## [WHAT YOU WILL DO]
Please reproduce, exactly and in full, the lines running from the one that contains "calculated direct gap Eg,dir: 0.912 eV" to the end of the entries.

## [DATA FOR THIS EXERCISE]
Task: estimate the r2SCAN result for NPaSn (P4/nmm).
Answer: reflectance (450 nm) 53 %, reflectance (550 nm) 54 %, reflectance (633 nm) 53 % and reflectance (650 nm) 53 %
## CaN2Ta(10-10) surface (R-3m), 4.5 Å thick
r2SCAN+SOC results
WF: 3.00 eV

## AsCNbTa (P-6m2), substitutional Ga impurity at the As site (Ga_As) (next to 6 Nb), 1 out of 8
OFR2 results
near-Fermi-level density of states (DOS, window half-width ≈ 0.4 eV): 0.322 states/eV per atom

## AsISr2, (11-20) film, around 9 Å in thickness, indices relative to the ordered structure's axes, outermost As exchanged for Sb
rev-vdW-DF2 results
calculated direct gap Eg,dir: 0.912 eV

## Ni4Zn(10-11) surface (R-3m), 6.5 Å thick
PBEsol results
calculated bandgap energy: 0.00 eV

## [EXERCISE OUTPUT]
calculated direct gap Eg,dir: 0.912 eV

## Ni4Zn(10-11) surface (R-3m), 6.5 Å thick
PBEsol results
calculated bandgap energy: 0.00 eV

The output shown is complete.